**Task item:**
From the records below, output exactly the lines running from the line containing "O 4.516 3.614 14.964" through the line containing "Sc 0 4.041 19.038", and no others.

Collection entries

Relaxed structures: Pm-3m NbIr3(110) on Pnma LaScO3(100)

2 cells of NbIr3(110) on 1 of LaScO3(100), with [1-10] along [001]; the film is strained by +4.0% and +3.2% in the plane and −1.4% along its normal. The learned potential PET-MAD placed the film on the substrate, for up to three pairs of terminations. DFT then relaxed up to 6 Å on each side of the interface, with the rest of the substrate held and the rest of the film rigid, and the same atoms of each slab alone.

The interface (30 Ir, 14 La, 10 Nb, 42 O and 14 Sc atoms), relaxed in r2SCAN+rVV10:
110
Lattice="5.6724 0 0 0 8.0829 0 0 0 46.08" pbc="T T F"
O 3.719 0.116 6.602
O 3.719 3.926 6.599
O 0.506 2.023 7.232
La 2.951 6.065 7.318
Sc 5.505 0.099 7.539
Sc 5.503 3.946 7.538
La 2.805 2.026 7.63
O 5.271 6.064 7.617
O 1.635 4.442 8.635
O 1.635 7.681 8.636
O 4.559 0.4 9.253
O 4.556 3.637 9.252
La 0.1 6.063 10.079
O 2.276 2.022 10.152
Sc 2.808 0.011 10.341
Sc 2.808 4.032 10.342
O 3.377 6.063 10.473
La 5.62 2.022 10.653
O 1.157 4.469 11.539
O 1.157 7.655 11.539
O 3.993 0.427 12.071
O 3.993 3.614 12.071
La 2.774 6.062 12.998
O 0.564 2.021 13.064
Sc 0 0 13.251
Sc 0 4.041 13.251
O 5.108 6.062 13.439
La 2.898 2.021 13.505
O 1.679 4.469 14.432
O 1.679 7.655 14.432
O 4.516 0.427 14.964
O 4.516 3.614 14.964
La 0.062 6.062 15.891
O 2.272 2.021 15.957
Sc 2.836 0 16.145
Sc 2.836 4.041 16.145
O 3.4 6.062 16.332
La 5.61 2.021 16.398
O 1.157 4.469 17.325
O 1.157 7.655 17.325
O 3.993 0.427 17.857
O 3.993 3.614 17.857
O 0.564 2.021 18.85
La 2.774 6.062 18.784
Sc 0 0 19.038
Sc 0 4.041 19.038
O 5.108 6.062 19.226
La 2.898 2.021 19.291
O 1.679 4.469 20.218
O 1.679 7.655 20.218
O 4.509 0.406 20.751
O 4.509 3.635 20.751
O 2.31 2.021 21.741
La 0.033 6.062 21.703
Sc 2.823 0.003 21.916
Sc 2.823 4.038 21.916
O 3.333 6.062 22.114
La 5.633 2.021 22.158
O 1.1 4.378 23.039
O 1.1 7.746 23.039
O 3.929 0.38 23.7
O 3.929 3.662 23.7
O 0.439 2.021 24.538
La 2.866 6.062 24.54
O 5.168 6.062 24.636
Sc 5.668 4.084 24.751
Sc 5.668 8.04 24.751
La 2.808 2.021 25.037
O 1.821 4.215 25.711
O 1.821 7.909 25.712
Nb 1.637 4.111 27.638
Nb 1.636 8.013 27.638
Ir 4.529 4.065 27.666
Ir 4.528 8.058 27.666
Ir 0.268 2.02 28.727
Ir 3.05 2.021 28.678
Ir 0.265 6.061 28.785
Ir 3.082 6.061 28.762
Nb 4.511 0.035 30.232
Nb 4.511 4.005 30.232
Ir 1.685 0.009 30.265
Ir 1.685 4.031 30.265
Ir 0.261 2.02 31.532
Ir 3.102 2.02 31.53
Ir 0.256 6.062 31.541
Ir 3.107 6.062 31.533
Ir 4.518 0 32.899
Nb 1.682 4.04 32.898
Ir 4.518 4.042 32.899
Nb 1.682 8.081 32.898
Ir 0.264 2.019 34.253
Ir 3.1 2.019 34.255
Ir 0.264 6.061 34.253
Ir 3.1 6.06 34.255
Ir 1.681 0 35.607
Nb 4.516 0.002 35.648
Ir 1.681 4.041 35.607
Nb 4.516 4.043 35.648
Ir 0.26 2.015 36.947
Ir 3.102 2.02 36.948
Ir 0.26 6.057 36.947
Ir 3.102 6.061 36.948
Ir 4.518 0 38.302
Ir 4.518 4.042 38.302
Nb 1.683 0.006 38.414
Nb 1.683 4.048 38.414
Ir 0.325 2.022 39.529
Ir 3.046 2.02 39.533
Ir 0.325 6.064 39.529
Ir 3.046 6.061 39.533

The strained slab of Pm-3m NbIr3(110) alone (30 Ir and 10 Nb atoms), relaxed in r2SCAN+rVV10:
40
Lattice="5.6724 0 0 0 8.0829 0 0 0 25.6" pbc="T T F"
Nb 1.583 0.003 6.879
Ir 4.417 0.002 6.895
Nb 1.583 4.044 6.879
Ir 4.417 4.043 6.895
Ir 0.191 2.023 7.934
Ir 2.973 2.023 7.934
Ir 0.191 6.064 7.934
Ir 2.973 6.065 7.934
Ir 1.581 0.003 9.386
Nb 4.418 0.004 9.418
Ir 1.581 4.045 9.386
Nb 4.418 4.045 9.418
Ir 0.164 2.024 10.73
Ir 2.999 2.024 10.731
Ir 0.164 6.065 10.73
Ir 2.999 6.065 10.731
Nb 1.582 0.003 12.099
Ir 4.418 0.004 12.1
Nb 1.582 4.044 12.099
Ir 4.418 4.046 12.1
Ir 0.164 2.024 13.454
Ir 3 2.023 13.456
Ir 0.164 6.065 13.454
Ir 3 6.065 13.456
Ir 1.581 0.004 14.808
Nb 4.417 0.006 14.849
Ir 1.581 4.045 14.808
Nb 4.417 4.047 14.849
Ir 0.161 2.02 16.148
Ir 3.003 2.024 16.149
Ir 0.161 6.061 16.148
Ir 3.003 6.065 16.149
Ir 4.419 0.004 17.503
Ir 4.419 4.046 17.503
Nb 1.583 0.01 17.615
Nb 1.583 4.052 17.615
Ir 0.225 2.026 18.729
Ir 2.946 2.024 18.734
Ir 0.225 6.068 18.729
Ir 2.946 6.065 18.734

The interface (30 Ir, 14 La, 10 Nb, 42 O and 14 Sc atoms), relaxed in r2SCAN+rVV10:
110
Lattice="5.6724 0 0 0 8.0829 0 0 0 46.08" pbc="T T F"
O 3.719 0.116 6.707
O 3.719 3.926 6.704
O 0.506 2.023 7.338
La 2.951 6.065 7.423
Sc 5.505 0.099 7.644
Sc 5.503 3.946 7.643
La 2.805 2.026 7.735
O 5.271 6.064 7.723
O 1.635 4.442 8.74
O 1.635 7.681 8.741
O 4.559 0.4 9.358
O 4.556 3.637 9.357
La 0.1 6.063 10.184
O 2.276 2.022 10.257
Sc 2.808 0.011 10.447
Sc 2.808 4.032 10.448
O 3.377 6.063 10.578
La 5.62 2.022 10.759
O 1.157 4.469 11.644
O 1.157 7.655 11.644
O 3.993 0.427 12.177
O 3.993 3.614 12.177
La 2.774 6.062 13.103
O 0.564 2.021 13.169
Sc 0 0 13.357
Sc 0 4.041 13.357
O 5.108 6.062 13.545
La 2.898 2.021 13.611
O 1.679 4.469 14.537
O 1.679 7.655 14.537
O 4.516 0.427 15.07
O 4.516 3.614 15.07
La 0.062 6.062 15.996
O 2.272 2.021 16.062
Sc 2.836 0 16.25
Sc 2.836 4.041 16.25
O 3.4 6.062 16.438
La 5.61 2.021 16.504
O 1.157 4.469 17.43
O 1.157 7.655 17.43
O 3.993 0.427 17.963
O 3.993 3.614 17.963
La 2.774 6.062 18.889
O 0.564 2.021 18.955
Sc 0 0 19.143
Sc 0 4.041 19.143
O 5.108 6.062 19.331
La 2.898 2.021 19.397
O 1.679 4.469 20.323
O 1.679 7.655 20.323
O 4.515 0.415 20.848
O 4.515 3.627 20.848
La 0.048 6.062 21.834
O 2.316 2.021 21.862
Sc 2.837 4.043 22.009
Sc 2.837 8.082 22.009
O 3.348 6.062 22.2
La 5.629 2.021 22.258
O 1.148 4.376 23.17
O 1.148 7.749 23.17
O 3.963 0.378 23.772
O 3.963 3.664 23.772
O 0.42 2.021 24.648
La 2.864 6.062 24.638
O 5.197 6.062 24.667
Sc 5.667 4.091 24.857
Sc 5.667 8.034 24.857
La 2.745 2.021 25.058
O 1.9 4.212 25.909
O 1.901 7.913 25.909
Ir 3.412 4.073 27.545
Ir 3.412 8.053 27.544
Ir 0.705 4.071 27.603
Ir 0.705 8.055 27.602
Nb 4.864 2.021 28.671
Nb 4.89 6.064 28.682
Ir 2.046 2.022 28.874
Ir 2.049 6.063 28.914
Ir 0.619 0.01 30.213
Ir 3.466 0.011 30.184
Ir 0.622 4.034 30.214
Ir 3.465 4.032 30.185
Nb 2.042 2.022 31.505
Ir 4.876 2.022 31.523
Nb 2.042 6.063 31.513
Ir 4.879 6.063 31.525
Ir 0.625 0.001 32.881
Ir 3.461 0.001 32.883
Ir 0.625 4.043 32.881
Ir 3.461 4.042 32.883
Ir 2.043 2.024 34.237
Nb 4.879 2.022 34.237
Ir 2.043 6.065 34.237
Nb 4.879 6.063 34.237
Ir 0.628 4.04 35.603
Ir 3.459 4.041 35.603
Ir 0.628 8.082 35.603
Ir 3.459 8.082 35.603
Nb 2.039 2.02 36.944
Ir 4.88 2.022 36.936
Nb 2.039 6.062 36.944
Ir 4.88 6.064 36.936
Ir 0.604 4.04 38.409
Ir 3.483 4.04 38.406
Ir 0.604 8.082 38.409
Ir 3.483 8.082 38.406
Ir 2.047 2.021 39.469
Nb 4.883 2.021 39.459
Ir 2.047 6.063 39.469
Nb 4.883 6.062 39.459

The strained slab of Pm-3m NbIr3(110) alone (30 Ir and 10 Nb atoms), relaxed in r2SCAN+rVV10:
40
Lattice="5.6724 0 0 0 8.0829 0 0 0 25.6" pbc="T T F"
Ir 0.528 0.006 6.875
Ir 3.471 0.006 6.876
Ir 0.528 4.048 6.875
Ir 3.471 4.047 6.876
Nb 4.834 2.027 8.029
Nb 4.834 6.069 8.029
Ir 1.998 2.026 8.113
Ir 1.998 6.067 8.113
Ir 0.595 0.005 9.468
Ir 3.403 0.005 9.468
Ir 0.595 4.046 9.468
Ir 3.403 4.046 9.468
Nb 1.998 2.027 10.78
Ir 4.835 2.026 10.809
Nb 1.998 6.068 10.78
Ir 4.835 6.068 10.809
Ir 0.581 0.005 12.143
Ir 3.417 0.005 12.145
Ir 0.581 4.047 12.143
Ir 3.417 4.046 12.145
Ir 1.998 2.028 13.5
Nb 4.835 2.026 13.499
Ir 1.998 6.069 13.5
Nb 4.835 6.067 13.499
Ir 0.583 0.003 14.865
Ir 3.415 0.003 14.865
Ir 0.583 4.044 14.865
Ir 3.415 4.045 14.865
Nb 1.995 2.024 16.206
Ir 4.835 2.026 16.198
Nb 1.995 6.066 16.206
Ir 4.835 6.068 16.198
Ir 0.56 0.003 17.671
Ir 3.438 0.003 17.668
Ir 0.56 4.045 17.671
Ir 3.438 4.044 17.668
Ir 2.003 2.025 18.731
Nb 4.839 2.025 18.721
Ir 2.003 6.067 18.731
Nb 4.839 6.066 18.721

**Answer to this task:**
O 4.516 3.614 14.964
La 0.062 6.062 15.891
O 2.272 2.021 15.957
Sc 2.836 0 16.145
Sc 2.836 4.041 16.145
O 3.4 6.062 16.332
La 5.61 2.021 16.398
O 1.157 4.469 17.325
O 1.157 7.655 17.325
O 3.993 0.427 17.857
O 3.993 3.614 17.857
O 0.564 2.021 18.85
La 2.774 6.062 18.784
Sc 0 0 19.038
Sc 0 4.041 19.038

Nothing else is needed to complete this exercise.